__PROBLEM TO SOLVE__:
When you reach the line in the data below that contains "We ran ML-r2SCAN+rVV10 on amorphous Y8S92", please start repeating lines exactly, and stop after the line that contains "La2Te3 & Fddd", repeating nothing else.

(Saved entries)
------------

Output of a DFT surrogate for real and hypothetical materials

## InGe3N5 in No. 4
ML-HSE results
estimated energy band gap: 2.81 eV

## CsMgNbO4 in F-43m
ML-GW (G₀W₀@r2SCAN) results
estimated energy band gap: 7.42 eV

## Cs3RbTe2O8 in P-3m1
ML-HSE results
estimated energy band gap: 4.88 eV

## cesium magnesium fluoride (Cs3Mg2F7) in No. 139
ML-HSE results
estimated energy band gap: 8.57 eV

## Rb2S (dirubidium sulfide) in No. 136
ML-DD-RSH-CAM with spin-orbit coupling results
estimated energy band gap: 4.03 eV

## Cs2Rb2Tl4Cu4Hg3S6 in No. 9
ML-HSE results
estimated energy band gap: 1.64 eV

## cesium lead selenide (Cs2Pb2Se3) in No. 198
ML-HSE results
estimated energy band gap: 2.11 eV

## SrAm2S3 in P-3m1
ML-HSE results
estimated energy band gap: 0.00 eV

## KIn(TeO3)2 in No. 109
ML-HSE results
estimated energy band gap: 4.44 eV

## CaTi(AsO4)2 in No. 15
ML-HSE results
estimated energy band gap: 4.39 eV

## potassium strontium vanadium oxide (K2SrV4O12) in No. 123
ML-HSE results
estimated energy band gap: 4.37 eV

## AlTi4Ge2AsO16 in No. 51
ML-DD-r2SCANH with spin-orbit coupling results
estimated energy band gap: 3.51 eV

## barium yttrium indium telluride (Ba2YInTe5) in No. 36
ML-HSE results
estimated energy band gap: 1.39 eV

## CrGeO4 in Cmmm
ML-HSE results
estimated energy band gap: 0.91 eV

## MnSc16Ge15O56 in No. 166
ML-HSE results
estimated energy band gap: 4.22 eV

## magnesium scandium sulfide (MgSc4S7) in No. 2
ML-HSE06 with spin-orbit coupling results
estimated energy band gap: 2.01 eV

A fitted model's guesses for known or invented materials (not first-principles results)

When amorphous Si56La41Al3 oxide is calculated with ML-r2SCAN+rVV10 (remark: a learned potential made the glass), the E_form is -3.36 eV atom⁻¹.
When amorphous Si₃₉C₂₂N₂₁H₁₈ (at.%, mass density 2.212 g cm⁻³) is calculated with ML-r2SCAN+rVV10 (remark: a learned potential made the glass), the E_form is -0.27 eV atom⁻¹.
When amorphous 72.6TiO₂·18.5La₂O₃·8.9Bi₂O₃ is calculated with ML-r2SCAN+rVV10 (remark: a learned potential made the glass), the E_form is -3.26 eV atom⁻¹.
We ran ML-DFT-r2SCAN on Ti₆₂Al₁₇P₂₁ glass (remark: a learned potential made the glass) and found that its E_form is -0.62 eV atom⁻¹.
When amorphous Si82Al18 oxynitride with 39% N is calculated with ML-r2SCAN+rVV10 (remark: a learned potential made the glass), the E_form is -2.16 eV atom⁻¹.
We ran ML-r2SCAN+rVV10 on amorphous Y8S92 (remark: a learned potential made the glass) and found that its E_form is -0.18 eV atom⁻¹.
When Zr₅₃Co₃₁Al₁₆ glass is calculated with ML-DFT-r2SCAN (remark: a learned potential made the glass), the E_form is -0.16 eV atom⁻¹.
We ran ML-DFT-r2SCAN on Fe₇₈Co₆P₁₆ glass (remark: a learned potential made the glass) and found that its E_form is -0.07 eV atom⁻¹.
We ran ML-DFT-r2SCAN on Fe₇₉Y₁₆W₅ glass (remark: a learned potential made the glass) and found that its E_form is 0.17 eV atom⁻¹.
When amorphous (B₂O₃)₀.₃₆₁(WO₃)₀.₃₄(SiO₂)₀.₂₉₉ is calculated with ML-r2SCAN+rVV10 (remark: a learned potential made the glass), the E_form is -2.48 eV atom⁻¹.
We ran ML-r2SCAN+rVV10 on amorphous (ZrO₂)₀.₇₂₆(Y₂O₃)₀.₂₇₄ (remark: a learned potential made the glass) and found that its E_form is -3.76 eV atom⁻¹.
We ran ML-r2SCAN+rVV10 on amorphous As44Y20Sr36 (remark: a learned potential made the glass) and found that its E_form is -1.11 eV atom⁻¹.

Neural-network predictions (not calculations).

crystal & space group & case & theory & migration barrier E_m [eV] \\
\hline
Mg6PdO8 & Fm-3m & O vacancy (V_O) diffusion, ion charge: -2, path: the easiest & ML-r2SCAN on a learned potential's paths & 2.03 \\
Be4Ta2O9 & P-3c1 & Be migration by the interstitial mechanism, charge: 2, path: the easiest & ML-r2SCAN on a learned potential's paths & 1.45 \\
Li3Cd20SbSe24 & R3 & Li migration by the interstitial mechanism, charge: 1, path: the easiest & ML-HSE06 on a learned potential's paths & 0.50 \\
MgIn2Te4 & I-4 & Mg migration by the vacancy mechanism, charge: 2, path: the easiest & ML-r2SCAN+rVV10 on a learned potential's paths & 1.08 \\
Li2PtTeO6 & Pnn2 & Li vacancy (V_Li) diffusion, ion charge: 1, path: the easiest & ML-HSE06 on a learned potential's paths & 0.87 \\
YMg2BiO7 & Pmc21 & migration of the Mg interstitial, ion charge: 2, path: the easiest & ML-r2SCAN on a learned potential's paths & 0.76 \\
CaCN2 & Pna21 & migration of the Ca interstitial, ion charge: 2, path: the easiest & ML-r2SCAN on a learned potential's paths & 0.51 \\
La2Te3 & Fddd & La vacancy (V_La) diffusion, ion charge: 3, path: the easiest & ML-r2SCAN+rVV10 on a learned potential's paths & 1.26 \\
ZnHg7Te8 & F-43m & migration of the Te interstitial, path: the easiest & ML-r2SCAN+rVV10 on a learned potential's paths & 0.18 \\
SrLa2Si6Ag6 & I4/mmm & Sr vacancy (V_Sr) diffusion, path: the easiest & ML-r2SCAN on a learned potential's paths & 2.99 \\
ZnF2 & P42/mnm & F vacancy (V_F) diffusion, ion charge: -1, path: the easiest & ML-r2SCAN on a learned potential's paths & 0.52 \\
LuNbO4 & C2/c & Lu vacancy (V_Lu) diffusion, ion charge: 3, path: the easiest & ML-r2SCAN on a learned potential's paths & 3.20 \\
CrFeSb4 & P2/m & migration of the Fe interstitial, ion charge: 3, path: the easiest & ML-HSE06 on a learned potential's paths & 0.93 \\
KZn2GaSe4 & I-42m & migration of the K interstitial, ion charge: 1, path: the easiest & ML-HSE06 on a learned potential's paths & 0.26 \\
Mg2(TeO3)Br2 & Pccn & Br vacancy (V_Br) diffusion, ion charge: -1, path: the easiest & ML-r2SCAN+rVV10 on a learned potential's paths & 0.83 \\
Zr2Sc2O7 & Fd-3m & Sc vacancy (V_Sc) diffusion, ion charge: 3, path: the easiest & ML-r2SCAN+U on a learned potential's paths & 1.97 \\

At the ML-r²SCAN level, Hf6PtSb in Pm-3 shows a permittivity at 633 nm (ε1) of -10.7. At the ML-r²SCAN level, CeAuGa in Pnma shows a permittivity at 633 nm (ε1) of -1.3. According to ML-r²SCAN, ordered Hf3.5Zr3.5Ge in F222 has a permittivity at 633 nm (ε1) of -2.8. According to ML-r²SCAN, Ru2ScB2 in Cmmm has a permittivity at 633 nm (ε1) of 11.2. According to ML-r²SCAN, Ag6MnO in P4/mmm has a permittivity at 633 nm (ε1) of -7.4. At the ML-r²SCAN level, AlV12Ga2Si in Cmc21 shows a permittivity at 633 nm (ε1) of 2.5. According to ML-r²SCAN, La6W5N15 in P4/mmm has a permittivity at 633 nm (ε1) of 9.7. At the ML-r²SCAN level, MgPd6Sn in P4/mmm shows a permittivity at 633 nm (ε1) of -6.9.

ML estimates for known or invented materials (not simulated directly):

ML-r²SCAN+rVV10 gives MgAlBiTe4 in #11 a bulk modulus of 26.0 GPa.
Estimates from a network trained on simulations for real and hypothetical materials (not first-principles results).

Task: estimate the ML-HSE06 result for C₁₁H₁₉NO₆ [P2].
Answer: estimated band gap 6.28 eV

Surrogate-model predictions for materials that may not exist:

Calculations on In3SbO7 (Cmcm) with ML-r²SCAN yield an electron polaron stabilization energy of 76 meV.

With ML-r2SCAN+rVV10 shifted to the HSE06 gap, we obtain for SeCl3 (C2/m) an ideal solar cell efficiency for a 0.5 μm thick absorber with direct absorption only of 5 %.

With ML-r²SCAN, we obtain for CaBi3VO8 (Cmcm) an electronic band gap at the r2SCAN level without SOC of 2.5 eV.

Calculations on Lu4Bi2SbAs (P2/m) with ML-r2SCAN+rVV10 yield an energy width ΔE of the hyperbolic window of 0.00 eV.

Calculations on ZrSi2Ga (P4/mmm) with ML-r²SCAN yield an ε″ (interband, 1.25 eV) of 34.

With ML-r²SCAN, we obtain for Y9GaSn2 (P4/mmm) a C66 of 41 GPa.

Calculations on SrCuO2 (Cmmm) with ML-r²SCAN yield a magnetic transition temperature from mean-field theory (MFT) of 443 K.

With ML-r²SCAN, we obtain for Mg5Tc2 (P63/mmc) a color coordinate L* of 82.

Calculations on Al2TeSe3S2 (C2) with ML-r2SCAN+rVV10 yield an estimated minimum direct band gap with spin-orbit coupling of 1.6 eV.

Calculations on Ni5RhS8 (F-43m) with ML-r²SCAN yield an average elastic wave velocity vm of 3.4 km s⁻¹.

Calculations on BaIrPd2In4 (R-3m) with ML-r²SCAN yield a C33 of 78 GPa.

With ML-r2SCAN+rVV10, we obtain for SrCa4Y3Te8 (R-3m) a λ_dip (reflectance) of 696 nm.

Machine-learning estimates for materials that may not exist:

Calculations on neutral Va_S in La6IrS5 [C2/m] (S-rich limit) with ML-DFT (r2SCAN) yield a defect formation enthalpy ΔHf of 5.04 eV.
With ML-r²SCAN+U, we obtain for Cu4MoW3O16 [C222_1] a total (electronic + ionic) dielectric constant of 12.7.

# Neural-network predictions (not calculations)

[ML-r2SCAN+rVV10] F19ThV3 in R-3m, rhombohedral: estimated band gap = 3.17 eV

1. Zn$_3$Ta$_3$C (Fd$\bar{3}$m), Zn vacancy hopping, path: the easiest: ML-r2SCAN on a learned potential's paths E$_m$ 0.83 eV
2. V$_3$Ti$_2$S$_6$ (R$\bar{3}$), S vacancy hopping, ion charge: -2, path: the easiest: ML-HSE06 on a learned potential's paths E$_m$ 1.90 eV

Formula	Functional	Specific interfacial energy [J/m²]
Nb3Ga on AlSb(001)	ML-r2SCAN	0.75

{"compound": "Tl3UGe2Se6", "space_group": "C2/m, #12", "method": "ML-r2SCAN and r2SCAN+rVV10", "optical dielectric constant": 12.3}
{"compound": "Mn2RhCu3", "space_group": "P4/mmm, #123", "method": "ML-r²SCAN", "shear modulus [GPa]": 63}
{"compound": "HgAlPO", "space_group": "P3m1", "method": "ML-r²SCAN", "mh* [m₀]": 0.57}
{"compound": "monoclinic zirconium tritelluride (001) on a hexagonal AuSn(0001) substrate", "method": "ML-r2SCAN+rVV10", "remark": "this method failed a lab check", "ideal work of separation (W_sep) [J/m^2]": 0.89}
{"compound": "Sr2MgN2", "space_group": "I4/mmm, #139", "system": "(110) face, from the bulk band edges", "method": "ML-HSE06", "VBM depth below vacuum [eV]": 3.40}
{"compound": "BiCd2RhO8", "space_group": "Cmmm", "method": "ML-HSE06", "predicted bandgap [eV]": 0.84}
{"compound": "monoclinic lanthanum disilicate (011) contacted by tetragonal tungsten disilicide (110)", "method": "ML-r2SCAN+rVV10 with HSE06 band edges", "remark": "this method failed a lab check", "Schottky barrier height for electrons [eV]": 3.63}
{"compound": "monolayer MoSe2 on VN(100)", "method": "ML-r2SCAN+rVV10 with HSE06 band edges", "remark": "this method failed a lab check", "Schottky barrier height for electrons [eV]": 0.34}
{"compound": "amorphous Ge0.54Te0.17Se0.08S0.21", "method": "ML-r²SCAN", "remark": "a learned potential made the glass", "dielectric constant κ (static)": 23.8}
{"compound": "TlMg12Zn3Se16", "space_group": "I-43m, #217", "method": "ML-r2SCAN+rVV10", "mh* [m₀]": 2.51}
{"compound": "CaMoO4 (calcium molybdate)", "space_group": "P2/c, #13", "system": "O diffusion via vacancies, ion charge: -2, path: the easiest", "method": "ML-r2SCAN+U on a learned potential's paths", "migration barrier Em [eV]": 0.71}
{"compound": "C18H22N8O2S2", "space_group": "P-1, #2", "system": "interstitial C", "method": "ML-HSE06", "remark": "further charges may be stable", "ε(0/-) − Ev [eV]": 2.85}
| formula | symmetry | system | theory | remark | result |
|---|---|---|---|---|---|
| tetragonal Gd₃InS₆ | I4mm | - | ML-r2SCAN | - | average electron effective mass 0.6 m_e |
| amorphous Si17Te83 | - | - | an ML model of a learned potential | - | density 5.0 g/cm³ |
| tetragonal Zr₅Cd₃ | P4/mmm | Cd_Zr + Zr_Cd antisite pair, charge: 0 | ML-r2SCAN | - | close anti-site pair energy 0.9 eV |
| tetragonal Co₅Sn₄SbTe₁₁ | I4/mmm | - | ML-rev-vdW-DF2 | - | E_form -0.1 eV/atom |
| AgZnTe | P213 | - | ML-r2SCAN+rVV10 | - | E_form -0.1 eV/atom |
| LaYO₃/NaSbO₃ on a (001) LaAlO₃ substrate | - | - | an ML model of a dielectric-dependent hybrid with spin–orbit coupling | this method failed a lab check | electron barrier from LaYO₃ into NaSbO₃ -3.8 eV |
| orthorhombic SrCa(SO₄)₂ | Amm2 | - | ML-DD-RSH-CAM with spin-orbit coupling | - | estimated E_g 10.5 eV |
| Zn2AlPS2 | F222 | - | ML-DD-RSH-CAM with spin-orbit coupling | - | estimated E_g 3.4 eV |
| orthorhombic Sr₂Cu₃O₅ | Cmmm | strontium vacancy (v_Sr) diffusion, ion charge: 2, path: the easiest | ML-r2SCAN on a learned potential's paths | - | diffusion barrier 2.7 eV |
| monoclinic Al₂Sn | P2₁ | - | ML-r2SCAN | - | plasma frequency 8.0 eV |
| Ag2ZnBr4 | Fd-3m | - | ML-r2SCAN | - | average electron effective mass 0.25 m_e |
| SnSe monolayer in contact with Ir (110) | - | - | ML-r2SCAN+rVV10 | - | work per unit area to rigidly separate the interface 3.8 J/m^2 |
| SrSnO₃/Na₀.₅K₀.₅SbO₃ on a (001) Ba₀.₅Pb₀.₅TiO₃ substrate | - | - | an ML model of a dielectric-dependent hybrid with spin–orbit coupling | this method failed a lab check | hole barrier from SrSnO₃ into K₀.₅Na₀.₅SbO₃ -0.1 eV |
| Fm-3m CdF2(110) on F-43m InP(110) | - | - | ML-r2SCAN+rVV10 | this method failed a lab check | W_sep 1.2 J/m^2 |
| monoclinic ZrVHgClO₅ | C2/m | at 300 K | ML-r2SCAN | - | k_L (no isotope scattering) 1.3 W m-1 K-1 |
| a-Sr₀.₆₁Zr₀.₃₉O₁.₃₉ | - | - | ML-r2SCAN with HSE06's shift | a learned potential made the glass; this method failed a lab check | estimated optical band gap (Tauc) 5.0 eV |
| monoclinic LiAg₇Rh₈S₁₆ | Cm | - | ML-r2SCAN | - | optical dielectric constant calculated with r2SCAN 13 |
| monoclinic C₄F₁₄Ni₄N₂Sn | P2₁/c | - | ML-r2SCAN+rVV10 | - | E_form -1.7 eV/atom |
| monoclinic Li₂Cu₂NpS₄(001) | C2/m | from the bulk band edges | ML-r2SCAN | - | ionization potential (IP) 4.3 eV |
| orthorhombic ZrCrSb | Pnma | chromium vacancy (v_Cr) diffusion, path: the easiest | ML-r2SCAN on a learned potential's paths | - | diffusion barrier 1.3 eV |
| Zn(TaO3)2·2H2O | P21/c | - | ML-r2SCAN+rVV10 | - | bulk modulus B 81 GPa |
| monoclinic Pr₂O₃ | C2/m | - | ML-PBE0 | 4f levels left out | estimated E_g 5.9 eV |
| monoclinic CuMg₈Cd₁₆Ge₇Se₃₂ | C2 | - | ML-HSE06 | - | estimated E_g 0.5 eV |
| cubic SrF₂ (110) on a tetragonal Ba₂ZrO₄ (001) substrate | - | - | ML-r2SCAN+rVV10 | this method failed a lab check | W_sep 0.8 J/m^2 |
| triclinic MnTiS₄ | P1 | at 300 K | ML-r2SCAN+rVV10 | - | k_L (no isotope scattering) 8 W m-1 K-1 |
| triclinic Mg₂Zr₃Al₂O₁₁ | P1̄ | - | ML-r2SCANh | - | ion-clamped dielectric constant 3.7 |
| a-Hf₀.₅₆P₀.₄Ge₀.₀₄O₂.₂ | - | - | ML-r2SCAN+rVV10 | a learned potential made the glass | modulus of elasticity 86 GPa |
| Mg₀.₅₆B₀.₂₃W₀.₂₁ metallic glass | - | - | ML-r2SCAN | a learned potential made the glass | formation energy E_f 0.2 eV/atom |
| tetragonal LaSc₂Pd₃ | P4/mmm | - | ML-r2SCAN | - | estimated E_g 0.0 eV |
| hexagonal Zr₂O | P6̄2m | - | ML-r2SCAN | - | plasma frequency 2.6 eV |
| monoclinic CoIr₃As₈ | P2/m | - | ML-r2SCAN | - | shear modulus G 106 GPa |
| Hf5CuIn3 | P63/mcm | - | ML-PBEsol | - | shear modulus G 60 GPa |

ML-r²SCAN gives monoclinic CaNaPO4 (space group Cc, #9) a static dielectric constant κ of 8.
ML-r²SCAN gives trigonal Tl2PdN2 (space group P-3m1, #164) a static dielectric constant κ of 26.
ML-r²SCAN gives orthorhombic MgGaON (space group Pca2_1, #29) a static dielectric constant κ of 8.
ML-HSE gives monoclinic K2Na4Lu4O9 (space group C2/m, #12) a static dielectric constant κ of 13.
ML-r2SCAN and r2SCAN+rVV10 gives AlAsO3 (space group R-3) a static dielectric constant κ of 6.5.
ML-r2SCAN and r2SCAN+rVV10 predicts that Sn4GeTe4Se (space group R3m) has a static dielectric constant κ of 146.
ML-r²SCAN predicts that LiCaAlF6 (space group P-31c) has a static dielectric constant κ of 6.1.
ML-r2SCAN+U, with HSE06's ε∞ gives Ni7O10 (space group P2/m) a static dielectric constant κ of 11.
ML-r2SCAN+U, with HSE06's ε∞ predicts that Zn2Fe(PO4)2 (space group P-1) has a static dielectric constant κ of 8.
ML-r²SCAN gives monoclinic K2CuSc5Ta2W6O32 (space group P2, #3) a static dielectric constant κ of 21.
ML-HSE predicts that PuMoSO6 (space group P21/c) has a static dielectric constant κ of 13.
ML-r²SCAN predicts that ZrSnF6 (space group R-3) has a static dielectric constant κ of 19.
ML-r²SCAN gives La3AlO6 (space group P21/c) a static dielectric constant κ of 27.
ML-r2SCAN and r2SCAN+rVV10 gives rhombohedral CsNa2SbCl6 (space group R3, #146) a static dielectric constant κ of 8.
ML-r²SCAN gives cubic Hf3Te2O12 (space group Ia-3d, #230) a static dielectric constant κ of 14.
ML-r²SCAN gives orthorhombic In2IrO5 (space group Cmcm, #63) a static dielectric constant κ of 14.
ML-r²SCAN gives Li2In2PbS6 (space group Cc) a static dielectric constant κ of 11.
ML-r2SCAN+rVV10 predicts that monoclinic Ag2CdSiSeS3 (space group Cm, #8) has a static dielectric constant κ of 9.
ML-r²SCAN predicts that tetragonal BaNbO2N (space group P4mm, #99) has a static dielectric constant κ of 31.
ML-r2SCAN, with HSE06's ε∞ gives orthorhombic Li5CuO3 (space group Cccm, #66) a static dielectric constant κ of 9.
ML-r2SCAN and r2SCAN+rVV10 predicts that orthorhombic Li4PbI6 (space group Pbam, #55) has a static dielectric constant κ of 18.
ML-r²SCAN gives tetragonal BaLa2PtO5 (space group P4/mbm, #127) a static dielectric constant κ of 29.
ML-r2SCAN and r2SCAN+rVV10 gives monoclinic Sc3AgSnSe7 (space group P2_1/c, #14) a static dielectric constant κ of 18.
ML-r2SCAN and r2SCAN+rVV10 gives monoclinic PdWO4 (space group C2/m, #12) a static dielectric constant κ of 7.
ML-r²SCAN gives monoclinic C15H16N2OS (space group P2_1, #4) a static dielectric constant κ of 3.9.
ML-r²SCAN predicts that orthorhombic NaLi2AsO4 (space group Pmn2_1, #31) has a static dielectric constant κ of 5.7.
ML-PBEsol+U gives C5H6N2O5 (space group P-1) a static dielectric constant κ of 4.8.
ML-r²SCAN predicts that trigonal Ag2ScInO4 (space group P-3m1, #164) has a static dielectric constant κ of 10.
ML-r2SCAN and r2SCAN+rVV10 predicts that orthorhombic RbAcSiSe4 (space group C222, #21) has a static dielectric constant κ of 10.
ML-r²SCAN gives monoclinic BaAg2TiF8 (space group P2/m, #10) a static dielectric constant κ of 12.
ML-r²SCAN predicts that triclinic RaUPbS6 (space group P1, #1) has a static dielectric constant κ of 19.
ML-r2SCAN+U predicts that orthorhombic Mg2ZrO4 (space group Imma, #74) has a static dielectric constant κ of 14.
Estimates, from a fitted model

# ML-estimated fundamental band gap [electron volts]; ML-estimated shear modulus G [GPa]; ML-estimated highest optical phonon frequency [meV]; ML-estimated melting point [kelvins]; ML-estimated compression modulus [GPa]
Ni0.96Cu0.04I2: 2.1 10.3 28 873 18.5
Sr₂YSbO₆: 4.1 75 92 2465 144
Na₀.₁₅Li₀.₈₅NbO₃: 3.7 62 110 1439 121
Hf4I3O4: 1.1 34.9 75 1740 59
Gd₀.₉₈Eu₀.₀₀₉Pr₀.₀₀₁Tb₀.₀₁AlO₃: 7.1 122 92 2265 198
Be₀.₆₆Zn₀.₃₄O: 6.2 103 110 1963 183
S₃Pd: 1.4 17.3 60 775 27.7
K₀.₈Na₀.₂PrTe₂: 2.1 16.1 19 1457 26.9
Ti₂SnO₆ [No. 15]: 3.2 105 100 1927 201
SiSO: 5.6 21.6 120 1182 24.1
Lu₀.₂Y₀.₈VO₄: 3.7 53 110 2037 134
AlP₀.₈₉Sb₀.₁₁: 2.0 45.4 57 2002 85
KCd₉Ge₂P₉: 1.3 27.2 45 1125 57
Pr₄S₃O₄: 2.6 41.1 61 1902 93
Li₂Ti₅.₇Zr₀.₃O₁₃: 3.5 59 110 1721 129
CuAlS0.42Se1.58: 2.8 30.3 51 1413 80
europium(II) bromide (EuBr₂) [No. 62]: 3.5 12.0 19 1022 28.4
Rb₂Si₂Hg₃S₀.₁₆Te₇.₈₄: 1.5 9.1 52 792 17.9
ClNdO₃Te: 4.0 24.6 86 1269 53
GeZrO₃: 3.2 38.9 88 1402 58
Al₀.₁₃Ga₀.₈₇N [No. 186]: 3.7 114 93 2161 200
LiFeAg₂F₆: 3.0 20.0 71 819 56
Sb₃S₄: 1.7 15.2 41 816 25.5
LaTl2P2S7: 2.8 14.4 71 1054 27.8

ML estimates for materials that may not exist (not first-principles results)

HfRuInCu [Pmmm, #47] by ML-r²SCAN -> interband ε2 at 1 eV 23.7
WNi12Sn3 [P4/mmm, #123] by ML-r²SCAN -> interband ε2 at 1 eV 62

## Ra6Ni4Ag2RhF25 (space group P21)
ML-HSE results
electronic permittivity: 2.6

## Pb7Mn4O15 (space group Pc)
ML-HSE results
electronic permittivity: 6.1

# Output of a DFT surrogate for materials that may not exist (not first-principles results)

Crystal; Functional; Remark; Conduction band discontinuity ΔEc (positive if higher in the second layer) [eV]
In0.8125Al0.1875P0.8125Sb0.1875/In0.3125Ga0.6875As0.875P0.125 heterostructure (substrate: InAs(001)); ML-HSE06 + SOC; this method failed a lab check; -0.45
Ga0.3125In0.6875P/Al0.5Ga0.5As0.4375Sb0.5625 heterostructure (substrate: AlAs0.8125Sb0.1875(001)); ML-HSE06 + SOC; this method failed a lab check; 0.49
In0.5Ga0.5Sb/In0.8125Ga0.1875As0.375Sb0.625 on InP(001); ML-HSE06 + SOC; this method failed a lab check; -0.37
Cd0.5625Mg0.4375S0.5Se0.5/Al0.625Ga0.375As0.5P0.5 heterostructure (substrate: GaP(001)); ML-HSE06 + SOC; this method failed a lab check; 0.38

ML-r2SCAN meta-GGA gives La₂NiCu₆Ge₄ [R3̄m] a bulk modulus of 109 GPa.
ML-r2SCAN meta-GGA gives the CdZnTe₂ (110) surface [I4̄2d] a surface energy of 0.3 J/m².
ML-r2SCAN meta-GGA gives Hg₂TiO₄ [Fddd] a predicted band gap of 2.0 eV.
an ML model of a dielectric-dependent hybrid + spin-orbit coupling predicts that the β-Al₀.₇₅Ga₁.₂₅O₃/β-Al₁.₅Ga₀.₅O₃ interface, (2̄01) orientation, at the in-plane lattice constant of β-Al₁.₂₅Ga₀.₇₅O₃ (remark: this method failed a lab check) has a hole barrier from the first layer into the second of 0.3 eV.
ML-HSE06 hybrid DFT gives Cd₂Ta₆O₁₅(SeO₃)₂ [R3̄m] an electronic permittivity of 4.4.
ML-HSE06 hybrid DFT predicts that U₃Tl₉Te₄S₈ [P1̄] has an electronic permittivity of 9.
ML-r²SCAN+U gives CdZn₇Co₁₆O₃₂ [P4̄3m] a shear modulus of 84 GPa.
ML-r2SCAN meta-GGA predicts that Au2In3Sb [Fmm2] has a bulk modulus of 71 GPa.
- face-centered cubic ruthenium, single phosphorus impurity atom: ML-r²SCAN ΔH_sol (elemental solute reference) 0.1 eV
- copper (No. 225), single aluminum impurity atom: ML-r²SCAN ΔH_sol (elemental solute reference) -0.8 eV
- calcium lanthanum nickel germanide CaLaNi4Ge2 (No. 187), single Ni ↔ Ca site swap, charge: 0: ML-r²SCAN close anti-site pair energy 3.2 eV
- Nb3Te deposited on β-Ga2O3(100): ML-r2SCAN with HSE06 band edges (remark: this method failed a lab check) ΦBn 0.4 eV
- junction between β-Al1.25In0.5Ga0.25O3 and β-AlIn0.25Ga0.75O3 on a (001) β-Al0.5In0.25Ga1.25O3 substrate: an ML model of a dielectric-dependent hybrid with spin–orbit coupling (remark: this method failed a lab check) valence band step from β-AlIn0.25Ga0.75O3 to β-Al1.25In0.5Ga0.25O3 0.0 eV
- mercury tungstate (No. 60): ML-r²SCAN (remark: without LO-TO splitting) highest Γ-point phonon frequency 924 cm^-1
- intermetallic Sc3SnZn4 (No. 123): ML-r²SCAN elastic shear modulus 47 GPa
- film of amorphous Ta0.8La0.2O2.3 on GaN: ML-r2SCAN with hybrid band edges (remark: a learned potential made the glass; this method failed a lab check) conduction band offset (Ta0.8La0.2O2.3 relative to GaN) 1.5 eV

------------

__TASK RESPONSE__:
We ran ML-r2SCAN+rVV10 on amorphous Y8S92 (remark: a learned potential made the glass) and found that its E_form is -0.18 eV atom⁻¹.
When Zr₅₃Co₃₁Al₁₆ glass is calculated with ML-DFT-r2SCAN (remark: a learned potential made the glass), the E_form is -0.16 eV atom⁻¹.
We ran ML-DFT-r2SCAN on Fe₇₈Co₆P₁₆ glass (remark: a learned potential made the glass) and found that its E_form is -0.07 eV atom⁻¹.
We ran ML-DFT-r2SCAN on Fe₇₉Y₁₆W₅ glass (remark: a learned potential made the glass) and found that its E_form is 0.17 eV atom⁻¹.
When amorphous (B₂O₃)₀.₃₆₁(WO₃)₀.₃₄(SiO₂)₀.₂₉₉ is calculated with ML-r2SCAN+rVV10 (remark: a learned potential made the glass), the E_form is -2.48 eV atom⁻¹.
We ran ML-r2SCAN+rVV10 on amorphous (ZrO₂)₀.₇₂₆(Y₂O₃)₀.₂₇₄ (remark: a learned potential made the glass) and found that its E_form is -3.76 eV atom⁻¹.
We ran ML-r2SCAN+rVV10 on amorphous As44Y20Sr36 (remark: a learned potential made the glass) and found that its E_form is -1.11 eV atom⁻¹.

Neural-network predictions (not calculations).

crystal & space group & case & theory & migration barrier E_m [eV] \\
\hline
Mg6PdO8 & Fm-3m & O vacancy (V_O) diffusion, ion charge: -2, path: the easiest & ML-r2SCAN on a learned potential's paths & 2.03 \\
Be4Ta2O9 & P-3c1 & Be migration by the interstitial mechanism, charge: 2, path: the easiest & ML-r2SCAN on a learned potential's paths & 1.45 \\
Li3Cd20SbSe24 & R3 & Li migration by the interstitial mechanism, charge: 1, path: the easiest & ML-HSE06 on a learned potential's paths & 0.50 \\
MgIn2Te4 & I-4 & Mg migration by the vacancy mechanism, charge: 2, path: the easiest & ML-r2SCAN+rVV10 on a learned potential's paths & 1.08 \\
Li2PtTeO6 & Pnn2 & Li vacancy (V_Li) diffusion, ion charge: 1, path: the easiest & ML-HSE06 on a learned potential's paths & 0.87 \\
YMg2BiO7 & Pmc21 & migration of the Mg interstitial, ion charge: 2, path: the easiest & ML-r2SCAN on a learned potential's paths & 0.76 \\
CaCN2 & Pna21 & migration of the Ca interstitial, ion charge: 2, path: the easiest & ML-r2SCAN on a learned potential's paths & 0.51 \\
La2Te3 & Fddd & La vacancy (V_La) diffusion, ion charge: 3, path: the easiest & ML-r2SCAN+rVV10 on a learned potential's paths & 1.26 \\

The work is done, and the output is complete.